Locate every line in the records below that contains the word "group", and copy each one.

*** Extracted material ***

## AuAl2 (111)/monolayer PtSe2 contact
ML-r2SCAN+rVV10 with HSE06 band edges results
remark: this method failed a lab check
electron barrier: 0.88 eV

## AuIn2 (111)/monolayer BiOBr contact
ML-r2SCAN+rVV10 with HSE06 band edges results
remark: this method failed a lab check
electron barrier: -0.41 eV

## VS2/monolayer MoSSe (Se side down) contact
ML-r2SCAN+rVV10 with HSE06 band edges results
remark: this method failed a lab check
electron barrier: 1.66 eV

## W (110)/monolayer arsenene contact
ML-r2SCAN+rVV10 with HSE06 band edges results
remark: this method failed a lab check
electron barrier: 0.88 eV

## monolayer WSi2N4 on Td-MoTe2
ML-r2SCAN+rVV10 with HSE06 band edges results
remark: this method failed a lab check
electron barrier: 1.68 eV

## PtTe/monolayer ZrSe2 contact
ML-r2SCAN+rVV10 with HSE06 band edges results
remark: this method failed a lab check
electron barrier: 0.24 eV

## Re (0001)/monolayer ZrS3 contact
ML-r2SCAN+rVV10 with HSE06 band edges results
remark: this method failed a lab check
electron barrier: 0.08 eV

## Re (10-10)/monolayer GaTe contact
ML-r2SCAN+rVV10 with HSE06 band edges results
remark: this method failed a lab check
electron barrier: 0.86 eV

## Ta2Se/monolayer MoSe2 contact
ML-r2SCAN+rVV10 with HSE06 band edges results
remark: this method failed a lab check
electron barrier: 0.29 eV

## Mo (111)/monolayer InSe contact
ML-r2SCAN+rVV10 with HSE06 band edges results
remark: this method failed a lab check
electron barrier: 1.00 eV

## monolayer SnS on Mo(110)
ML-r2SCAN+rVV10 with HSE06 band edges results
remark: this method failed a lab check
electron barrier: 0.88 eV

## V (110)/monolayer SnSe contact
ML-r2SCAN+rVV10 with HSE06 band edges results
remark: this method failed a lab check
electron barrier: 0.74 eV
At the ML-DFT-r2SCAN level, Cd in Al at 750 K shows a GB segregation free energy of -0.4 eV.

According to ML-DFT-PBEsol, the (100) surface plane of Nb3Al [Amm2] has an E_vac − EF of 4.3 eV.

At the ML-r²SCAN+U level, ZrV2O6 [Aea2] shows an effective mass of holes of 5 m_e.

At the ML-DFT-r2SCAN level, Ga–H glass (45 at.% Ga and 55 at.% H, ρ = 1.778 g/cm³) (remark: a learned potential made the glass) shows a static relative permittivity of 11.

At the ML-r²SCAN+rVV10 level, a neutral S vacancy in MgMn4S5 [I4/mmm] (μ_S at the S-rich limit) shows a defect formation energy of 3.9 eV.

According to ML-DFT-r2SCAN, Pr2Hf2O5S2 [I4/mmm] has an incompressibility of 133 GPa.

At the ML model of a learned potential level, amorphous As63Sr37 oxide shows a mass density ρm of 4.1 g/cm3.

At the ML-r²SCAN+rVV10 level, Cs2PtSe2 [Immm] (remark: without LO-TO splitting) shows a highest phonon wavenumber at q = 0 (without LO–TO splitting) of 217 cm^-1.

At the ML-r²SCAN on a learned potential's paths level, Sr vacancy diffusion in Sr3MgRu2O9 [P21/c] (ion charge: 2, path: the easiest) shows a barrier height for migration of 2.7 eV.

According to ML-DFT-r2SCAN, the amorphous ZrO2–NiBa interface (remark: a learned potential made the glass) has a rigid work of separation of 2.3 J/m^2.

At the ML model of a dielectric-dependent hybrid + spin-orbit coupling level, a La0.5Y0.5Al0.5Sc0.5O3/LaScO3 heterostructure, coherently strained to (001)-oriented SrTiO3 (remark: this method failed a lab check) shows a conduction band discontinuity ΔEc (positive if higher in the second layer) of -0.3 eV.

At the ML-HSE06 + spin-orbit coupling level, an AlxGa1−xAs (x = 0.0625)/InxGa1−xP (x = 0.625) heterostructure, coherently strained to (001)-oriented GaAs (remark: this method failed a lab check) shows a conduction band discontinuity ΔEc (positive if higher in the second layer) of 0.0 eV.

At the ML-DFT-r2SCAN level, the (101) surface of Sc2Ga [I4/mcm] shows an E_vac − EF of 3.3 eV.

According to ML-DFT-r2SCAN, Ba14U2Bi7Rh7N10 [R3m] has an estimated bandgap energy of 0.0 eV.

According to ML-DFT-r2SCAN, the interface between WGe2 and AlN(0001) has an interfacial energy per unit area (γ_int) of 2.4 J/m^2.

At the ML-r²SCAN+rVV10 level, TiYOx glass (Ti:Y = 61:39) (remark: a learned potential made the glass) shows a material density of 4.5 g/cm3.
# Estimates from a network trained on simulations for known or invented materials

- GaBi2Na (space group P4/mmm): ML-r²SCAN total magnetic moment per atom 0.000 μ_B/atom
- Ti3NpC (space group Cmcm): ML-r²SCAN ν 0.259
- Pd5Ni4ZrCa6Sr4 (space group C2): ML-r²SCAN interband ε_2 at 1.5 eV 18.2
- PtRu3Sc4 (space group R-3m): ML-r²SCAN real part of the relative permittivity at 633 nm -0.5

Output of a DFT surrogate for known or invented materials (not first-principles results)

- As$_{3}$PSr$_{6}$ (P2$_{1}$/c), temperature: 300: ML-r²SCAN direction-averaged phonon thermal conductivity of the isotopically pure crystal at room temperature from the Boltzmann transport equation with r2SCAN 0.96 W m-1 K-1
- HInO$_{2}$ (Pmn2$_{1}$): ML-r²SCAN direction-averaged phonon thermal conductivity of the isotopically pure crystal at room temperature from the Boltzmann transport equation with r2SCAN 18.4 W m-1 K-1
- FNaO$_{4}$PTa (P$\bar{1}$), evaluated at temperature T = 300 K: ML-r²SCAN+U lattice contribution to thermal conductivity in the isotopically pure limit 1.80 W m-1 K-1
- NaBF4 (Cmcm), at 300 K: ML-r²SCAN lattice contribution to thermal conductivity in the isotopically pure limit 1.69 W m-1 K-1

dwornikite (NiSO₄·H₂O) by ML-r2SCAN+U -> hole mass 4.8 m_e
VCoSi on AlGaN₂(000-1) by ML-DFT-r2SCAN -> interface energy 2.26 J/m²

Output of a DFT surrogate for materials that may not exist (not calculations).

Compound; Theory; Remark; n-type SBH [eV]
ZrN (100) (Fm3̄m)/CaF₂ (111) (Fm3̄m) interface; ML-r2SCAN+rVV10 with HSE06 band edges; this method failed a lab check; 1.49
Pt (111) (Fm3̄m)/SiSe₂ (010) (Ibam) interface; ML-r2SCAN+rVV10 with HSE06 band edges; this method failed a lab check; 1.02
ZrSiS (001) (P4/nmm)/ZnAl₂O₄ (100) (Fd3̄m) interface; ML-r2SCAN+rVV10 with HSE06 band edges; this method failed a lab check; 1.60
C (0001) (P6₃/mmc)/Au₂O₃ (010) (Fdd2) interface; ML-r2SCAN+rVV10 with HSE06 band edges; this method failed a lab check; 1.26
At the ML-r²SCAN level, Pd48GaP15 (Cm) shows an incompressibility of 164 GPa.
At the ML-r2SCAN+rVV10 level, amorphous Si0.76Y0.13Al0.11OxNy (N/(N+O) = 0.25) (remark: a learned potential made the glass) shows a Young modulus of 113 GPa.
According to ML-r2SCAN+rVV10, BL Mg(OH)2 (remark: this method failed a lab check) has an interlayer separation energy of 0.553 J/m2.
At the ML-HSE level, triclinic Li4P4O8B4H4·4H2O (P-1) shows an ε∞ of 2.37.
| compound | space group | method | colour parameter L* |
|---|---|---|---|
| hexagonal Ca3Zn3O4 | #193 | ML-DFT (r2SCAN) | 62 |
| orthorhombic Co2B7 | #55 | ML-DFT (r2SCAN) | 73 |
| orthorhombic PdZnAl4 | #36 | ML-DFT (r2SCAN) | 87 |
| tetragonal BaPt2Ti2 | #129 | ML-DFT (r2SCAN) | 76 |
| FeHf4AgGa2 | P4/mmm | ML-DFT (r2SCAN) | 76 |
| rhombohedral SrCaLa2Rh4 | #166 | ML-DFT (r2SCAN) | 74 |
| BeZn3Cu3P4Rh | Pnma | ML-DFT (r2SCAN) | 70 |
| BaNi3Zn2 | P6/mmm | ML-DFT (r2SCAN) | 78 |
| ScHfRu6 | P4/mmm | ML-DFT (r2SCAN) | 85 |
| orthorhombic Y3FeAl2 | #65 | ML-DFT (r2SCAN) | 78 |
| TiV2Au | P4mm | ML-DFT (r2SCAN) | 80 |
| orthorhombic AuAs3 | #59 | ML-DFT (r2SCAN) | 82 |
| orthorhombic V12Sn3As | #47 | ML-DFT (r2SCAN) | 80 |
| rhombohedral Ca2Mg3Ir | #166 | ML-DFT (r2SCAN) | 82 |
| Y4Sc3SiSb2Ir10 | P-1 | ML-DFT (r2SCAN) | 77 |
| monoclinic BaAgSn2S6 | #15 | ML-r2SCAN+rVV10 | 51 |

Estimates, from a fitted model

Columns: ML-estimated fundamental band gap [eV]; ML-estimated bulk modulus [GPa]
CsBa2Ta2.1Nb0.9S10 is 1.5 36.5
Al0.408In0.06Ga1.46S0.072O3 is 5.2 172
Mg3Zn2SeO4 is 3.7 106
S0.81Cd0.19O2 is 4.3 19.4
GePt2Se5 is 1.0 42.6
TlTaSe3 is 0.43 33.3
KZn2BBr2S3 is 4.8 19.2
AgBi3(ClO2)2 is 2.5 52
Ni0.95Pb0.05O is 3.5 186
WSe1.96Te0.0194Bi0.0006 [P63/mmc] is 1.5 51
CdGe0.6C0.4O3 is 4.2 112
SrSi2N2O2 is 5.3 112
Sr2ZnTeS6 is 2.2 43.0
SnO1.2Se0.8 is 1.7 72
GeH3I is 4.6 8.1
Pb0.9Sn0.1Te0.5Se0.35S0.15 is 0.23 45.8
ErIO is 4.5 41.5
Ba0.85Sn0.15Nb2O6 is 3.4 111
In2Cu6Sn3Hg4Se16 is 0.69 51
Cs3Bi0.28Sb1.72Cl9 is 2.9 13.8
Tl4SnH6 [Pbam] is 1.8 18.3
La5Bi2Te9Cl3 is 0.65 44.1
lutetium bromide (LuBr3) is 5.3 17.7
Cr0.9V0.1SnTe3 [R-3] is 0.15 33.4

Task: estimate the ML-r2SCAN result for 3C-SiC(110) contacted by TaSi2.
Answer: interface energy 2.87 J/m²

Task: estimate the ML-r²SCAN+rVV10 result for cadmium diarsenide (CdAs2) (Pna2_1) (remark: without LO-TO splitting).
Answer: highest zone-center phonon frequency 267 cm-1

Q: What does ML-r2SCAN give for CsAlF7 (P2_1/c)?
A: The estimated band gap is 2.09 eV.

Q: What does ML-r2SCAN give for ZrAg3Sn2Po3 (P-3m1)?
A: The phonon-limited resistivity at 300 K is 84 μΩ cm.

Task: estimate the ML model of a dielectric-dependent hybrid+SOC result for PbHfxTi1−xO3 (x = 0.25)/BaxCa1−xSnO3 (x = 0.5), pseudomorphic on PrScO3(001) (remark: this method failed a lab check).
Answer: electron barrier from the first layer into the second -0.04 eV

Q: What does ML-r²SCAN+rVV10 give for Sb33Ga24Te43 glass (remark: a learned potential made the glass)?
A: The Young's modulus is 29.8 GPa.

Task: estimate the ML-r2SCAN result for a film of crystalline HfAlC2 on a-HfO2 (remark: a learned potential made the glass).
Answer: unrelaxed work of separation 3.27 J/m²

Task: estimate the ML-r²SCAN+rVV10 result for 59.8TiO2-37.1ZrO2-3.1Ta2O5 glass (mol%) (remark: a learned potential made the glass).
Answer: Young's modulus 128 GPa

Task: estimate the ML-r2SCAN result for amorphous SiO2/HfO2 with a mixed-oxide dipole layer (75% Ti, 25% W) (remark: a learned potential made the glass; this method failed a lab check; the HfO2 is largely crystalline).
Answer: threshold shift -0.150 V

Q: What does ML-BEEF-vdW, on RPBE's structures give for Ti5AgZn6(101) surface (Immm)?
A: The adsorption energy of H by BEEF-vdW is -0.76 eV.

Q: What does ML-r2SCAN give for the (131) surface of YSc5C6 (C2/m)?
A: The surface energy is 1.20 J/m2.

Task: estimate the ML-r²SCAN+rVV10 result for the Ti2CCl2/GaS monolayer junction.
Answer: unrelaxed work of separation 0.23 J/m²

Q: What does ML-r2SCAN give for Zr2ZnAl3 (P6_3/mmc)?
A: The formation energy is -0.56 eV/atom.

Task: estimate the ML model of a dielectric-dependent hybrid+SOC result for β-Al0.5In0.25Ga1.25O3/β-AlIn0.5Ga0.5O3 on β-Al1.25Ga0.75O3(010) (remark: this method failed a lab check).
Answer: electron barrier from the first layer into the second -0.25 eV

Task: estimate the ML-r2SCAN result for BaIr3Ga2 (P6/mmm).
Answer: phonon-limited resistivity at 300 K 19.9 μΩ cm

Task: estimate the ML-r2SCAN result for MgZn7Cu2Pt7O18(100) surface (P2_1).
Answer: surface energy 1.24 J/m2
Task: estimate the ML-r2SCAN result for Zr₂InSn₃Bi₃ (Pnma, no. 62).
Answer: imaginary part of the interband dielectric function at 3 eV 21.0

Q: What does ML-r2SCAN+rVV10 give for amorphous (In₂O₃)₀.₅₅(WO₃)₀.₂₉₅(ZnO)₀.₁₅₅ (remark: a learned potential made the glass)?
A: The mean bond distance is 2.091 Å.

# Output of a DFT surrogate for possibly hypothetical materials (not first-principles results)

[an ML model of a dielectric-dependent hybrid with spin–orbit coupling] β-Al1.25In0.5Ga0.25O3/β-Al0.25In0.25Ga1.5O3 interface, strained to β-In0.5Ga1.5O3 (010) (remark: this method failed a lab check): electron barrier from the first layer into the second = -0.45 eV
[ML-PBE0] Cs31Ti8O31 [P1]: electronic permittivity = 3.02
[ML-HSE06] tetragonal Cd2GeSiAs4 [No. 82], Al-for-Si substitution (Al_Si) (remark: further charges may be stable): transition level above valence band (0/-1) = 0.02 eV
[ML-r2SCAN] rhombohedral Na4CeNp3S8 [No. 166] (remark: without LO-TO splitting): highest zone-center phonon = 276 cm-1
[ML-r2SCAN+rVV10] a-Ga12Ge12Te64Se12 (remark: a learned potential made the glass): density = 5.32 g/cm³
[ML-r2SCAN] hexagonal lanthanum (La) [No. 194], dilute Cu impurity: heat of solution from its element = 0.44 eV
[ML-r2SCAN+rVV10] Li2ZrI6 [R-3]: hole mass = 1.07 m_e
[ML-r2SCAN+rVV10] orthorhombic Cs2HfO3 [No. 63], (100) slab: ionization potential = 3.40 eV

| crystal | symmetry | case | functional | remark | result |
|---|---|---|---|---|---|
| a-HfO2 with a crystalline NiPt metal gate | - | - | ML-r²SCAN | a learned potential made the glass; this method failed a lab check | effective metal work function 5.05 eV |
| orthorhombic SrCaZn8S10 | Cmmm | - | ML-r²SCAN | - | electronic part of the relative permittivity at the r²SCAN level 5.40 |
| film of NbIr on O-terminated diamond(111) | - | - | ML-r²SCAN | - | interface energy -3.59 J/m² |
| tetragonal Ag2CdGeS4 | I-4 | Co_Ge center, at the chemical potential limit most favorable to the defect | ML-r²SCAN with HSE06 band edges | further charges may be stable | formation energy with the Fermi level at midgap 1.18 eV |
Approximate values from a learned model for real and hypothetical materials.

Formula  Symmetry  Method  Result
KSmP4O12  C2/c  ML-HSE06  birefringence δ 0.021
Sr4P2O(001)/Si(111) interface, lattice match 3  -  ML-r2SCAN+rVV10  minimum distance across the interface d_min 2.32 Å
Sc5Ga5Ag12  Pm  ML-r2SCAN  CIE L* 80.5
Ga2Cr3F8  P-1  ML-r2SCAN+U+rVV10  v_m 1.82 km s⁻¹
Nd2CoO4  P42/ncm  ML-r2SCAN+U  m_h (∥ ab) 2.27 mₑ
Ba18ZrSb4Ir6O42  P-1  ML-r2SCAN shifted to the HSE06 gap  direct optical absorption onset E_onset at 1 μm⁻¹ 1.62 eV
BaCoGe  Pnma  ML-r2SCAN  vibrational Helmholtz free energy at 200 K -7.9 meV atom⁻¹
V10Ni9Sn  Cm  ML-r2SCAN  theoretical density 7.88 g/cm^3
RaMnOSe  Cmc21  ML-r2SCAN  vibrational Helmholtz free energy at 1000 K -419 meV atom⁻¹
Ag3PTe4  Pmn21  ML-r2SCAN+rVV10 shifted to the HSE06 gap  direct contribution to the absorption coefficient at 589 nm 24.0 per μm
Sc6AsO5  C2/m  ML-r2SCAN+rVV10  DOS at the Fermi level (SOC included) 0.387 per eV per atom
RbAsS6  P21/m  ML-r2SCAN+rVV10  elastic tensor component C13 7 GPa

*** End of Extracted material ***

**Problem solution**
- GaBi2Na (space group P4/mmm): ML-r²SCAN total magnetic moment per atom 0.000 μ_B/atom
- Ti3NpC (space group Cmcm): ML-r²SCAN ν 0.259
- Pd5Ni4ZrCa6Sr4 (space group C2): ML-r²SCAN interband ε_2 at 1.5 eV 18.2
- PtRu3Sc4 (space group R-3m): ML-r²SCAN real part of the relative permittivity at 633 nm -0.5
| compound | space group | method | colour parameter L* |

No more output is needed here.